Search term "Pmmm": copy each line of the data containing it.

--- --- ---

{"compound": "monoclinic Ta3W", "space_group": "Cm", "method": "r2SCAN meta-GGA", "stiffness coefficient c46 [GPa]": -0.6}
{"compound": "orthorhombic Sr4CaMg3", "space_group": "Pmmm", "method": "r2SCAN meta-GGA", "stiffness coefficient c11 [GPa]": 23.3, "stiffness coefficient c12 [GPa]": 13.9, "stiffness coefficient c13 [GPa]": 17.3, "stiffness coefficient c22 [GPa]": 35.6, "stiffness coefficient c23 [GPa]": 2.7, "stiffness coefficient c33 [GPa]": 34.9}
{"compound": "cubic Sc6Zn2ON", "space_group": "Fm-3m", "method": "r2SCAN meta-GGA", "stiffness coefficient c11 [GPa]": 228, "stiffness coefficient c12 [GPa]": 51.7, "stiffness coefficient c44 [GPa]": 88.5}
{"compound": "Pt2MnGa", "space_group": "I4/mmm", "method": "r2SCAN meta-GGA", "stiffness coefficient c11 [GPa]": 227, "stiffness coefficient c12 [GPa]": 196, "stiffness coefficient c13 [GPa]": 148, "stiffness coefficient c33 [GPa]": 278, "stiffness coefficient c44 [GPa]": 74.1, "stiffness coefficient c66 [GPa]": 128}
{"compound": "orthorhombic BaMgTe2O7", "space_group": "Ama2", "method": "r2SCAN meta-GGA", "stiffness coefficient c11 [GPa]": 233, "stiffness coefficient c12 [GPa]": 53.1, "stiffness coefficient c13 [GPa]": 53.9, "stiffness coefficient c22 [GPa]": 95.2, "stiffness coefficient c23 [GPa]": 29.7, "stiffness coefficient c33 [GPa]": 241}
{"compound": "orthorhombic Rh4Pt", "space_group": "Immm", "method": "r2SCAN meta-GGA", "stiffness coefficient c11 [GPa]": 494, "stiffness coefficient c12 [GPa]": 209, "stiffness coefficient c13 [GPa]": 145, "stiffness coefficient c22 [GPa]": 429, "stiffness coefficient c23 [GPa]": 207, "stiffness coefficient c33 [GPa]": 488}
{"compound": "triclinic TiV5(PO4)6", "space_group": "P1", "method": "r2SCAN+U", "stiffness coefficient c24 [GPa]": -8.6, "stiffness coefficient c25 [GPa]": 1.8, "stiffness coefficient c26 [GPa]": -16.5, "stiffness coefficient c34 [GPa]": -8.2, "stiffness coefficient c35 [GPa]": -16.2, "stiffness coefficient c36 [GPa]": -3.5}
{"compound": "triclinic Sr3LaMn2Ti2O12", "space_group": "P1", "method": "r2SCAN+U", "stiffness coefficient c45 [GPa]": 2.1, "stiffness coefficient c46 [GPa]": 2.7, "stiffness coefficient c56 [GPa]": 1.2}
{"compound": "triclinic C10H16O4", "space_group": "P-1", "method": "r2SCAN+rVV10", "stiffness coefficient c45 [GPa]": 1.6, "stiffness coefficient c46 [GPa]": -1.0, "stiffness coefficient c56 [GPa]": 2.1}
{"compound": "orthorhombic YCuGa2", "space_group": "Cmmm", "method": "r2SCAN meta-GGA", "stiffness coefficient c11 [GPa]": 188, "stiffness coefficient c12 [GPa]": 68.4, "stiffness coefficient c13 [GPa]": 39.8, "stiffness coefficient c22 [GPa]": 158, "stiffness coefficient c23 [GPa]": 82.1, "stiffness coefficient c33 [GPa]": 138}
{"compound": "Y4ScAs5", "space_group": "I4/m", "method": "r2SCAN meta-GGA", "stiffness coefficient c16 [GPa]": 16.6}
{"compound": "rhombohedral SrLaPSe", "space_group": "R3m", "method": "r2SCAN+rVV10", "stiffness coefficient c11 [GPa]": 109, "stiffness coefficient c12 [GPa]": 31.2, "stiffness coefficient c13 [GPa]": 38.5, "stiffness coefficient c33 [GPa]": 93.5, "stiffness coefficient c44 [GPa]": 44.6, "stiffness coefficient c14 [GPa]": 12.7}
{"compound": "monoclinic NbWSi4", "space_group": "C2/m", "method": "r2SCAN meta-GGA", "stiffness coefficient c46 [GPa]": 0.1}
{"compound": "orthorhombic scandium monogermanide (ScGe)", "space_group": "Pnma", "method": "r2SCAN meta-GGA", "stiffness coefficient c11 [GPa]": 168, "stiffness coefficient c12 [GPa]": 68.2, "stiffness coefficient c13 [GPa]": 50.0, "stiffness coefficient c22 [GPa]": 193, "stiffness coefficient c23 [GPa]": 38.8, "stiffness coefficient c33 [GPa]": 203}
{"compound": "Ba2NdMoO6", "space_group": "C2/m", "method": "r2SCAN+U", "stiffness coefficient c46 [GPa]": 5.0}
{"compound": "monoclinic C12H8CuN10", "space_group": "P2_1/c", "method": "r2SCAN+rVV10", "stiffness coefficient c11 [GPa]": 18.9, "stiffness coefficient c12 [GPa]": 17.3, "stiffness coefficient c13 [GPa]": 12.8, "stiffness coefficient c22 [GPa]": 22.0, "stiffness coefficient c23 [GPa]": 17.5, "stiffness coefficient c33 [GPa]": 38.5}
{"compound": "tetragonal CaLaMg2Ni", "space_group": "P4/mmm", "method": "r2SCAN meta-GGA", "stiffness coefficient c11 [GPa]": 76.0, "stiffness coefficient c12 [GPa]": 12.4, "stiffness coefficient c13 [GPa]": 19.9, "stiffness coefficient c33 [GPa]": 113, "stiffness coefficient c44 [GPa]": 21.2, "stiffness coefficient c66 [GPa]": 12.9}
{"compound": "tetragonal Ca4GeS5", "space_group": "I4", "method": "r2SCAN meta-GGA", "stiffness coefficient c11 [GPa]": 124, "stiffness coefficient c12 [GPa]": 29.5, "stiffness coefficient c13 [GPa]": 20.1, "stiffness coefficient c33 [GPa]": 129, "stiffness coefficient c44 [GPa]": 26.4, "stiffness coefficient c66 [GPa]": 39.8}
{"compound": "monoclinic RbBa2ReN4", "space_group": "P2_1", "method": "r2SCAN meta-GGA", "stiffness coefficient c11 [GPa]": 91.2, "stiffness coefficient c12 [GPa]": 27.0, "stiffness coefficient c13 [GPa]": 44.3, "stiffness coefficient c22 [GPa]": 68.0, "stiffness coefficient c23 [GPa]": 41.3, "stiffness coefficient c33 [GPa]": 87.5}
{"compound": "orthorhombic Ir4ZnAl3", "space_group": "Pmmm", "method": "r2SCAN meta-GGA", "stiffness coefficient c44 [GPa]": 116, "stiffness coefficient c55 [GPa]": 141, "stiffness coefficient c66 [GPa]": 142}
{"compound": "MgIn2F8", "space_group": "C2/m", "method": "r2SCAN meta-GGA", "stiffness coefficient c44 [GPa]": 32.1, "stiffness coefficient c55 [GPa]": 74.0, "stiffness coefficient c66 [GPa]": 33.8, "stiffness coefficient c15 [GPa]": -51.9, "stiffness coefficient c25 [GPa]": 19.4, "stiffness coefficient c35 [GPa]": -5.2}
{"compound": "tetragonal Mn2Co2IrPdAl2", "space_group": "P-4m2", "method": "r2SCAN meta-GGA", "stiffness coefficient c11 [GPa]": 333, "stiffness coefficient c12 [GPa]": 66.6, "stiffness coefficient c13 [GPa]": 141, "stiffness coefficient c33 [GPa]": 260, "stiffness coefficient c44 [GPa]": 130, "stiffness coefficient c66 [GPa]": 53.6}
{"compound": "orthorhombic ZrCoAs", "space_group": "Pnma", "method": "r2SCAN meta-GGA", "stiffness coefficient c11 [GPa]": 277, "stiffness coefficient c12 [GPa]": 101, "stiffness coefficient c13 [GPa]": 112, "stiffness coefficient c22 [GPa]": 257, "stiffness coefficient c23 [GPa]": 133, "stiffness coefficient c33 [GPa]": 299}
{"compound": "monoclinic Ba3Pd4Sn2", "space_group": "C2/m", "method": "r2SCAN meta-GGA", "stiffness coefficient c46 [GPa]": 2.3}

--- --- ---

» Answer section:
{"compound": "orthorhombic Sr4CaMg3", "space_group": "Pmmm", "method": "r2SCAN meta-GGA", "stiffness coefficient c11 [GPa]": 23.3, "stiffness coefficient c12 [GPa]": 13.9, "stiffness coefficient c13 [GPa]": 17.3, "stiffness coefficient c22 [GPa]": 35.6, "stiffness coefficient c23 [GPa]": 2.7, "stiffness coefficient c33 [GPa]": 34.9}
{"compound": "orthorhombic Ir4ZnAl3", "space_group": "Pmmm", "method": "r2SCAN meta-GGA", "stiffness coefficient c44 [GPa]": 116, "stiffness coefficient c55 [GPa]": 141, "stiffness coefficient c66 [GPa]": 142}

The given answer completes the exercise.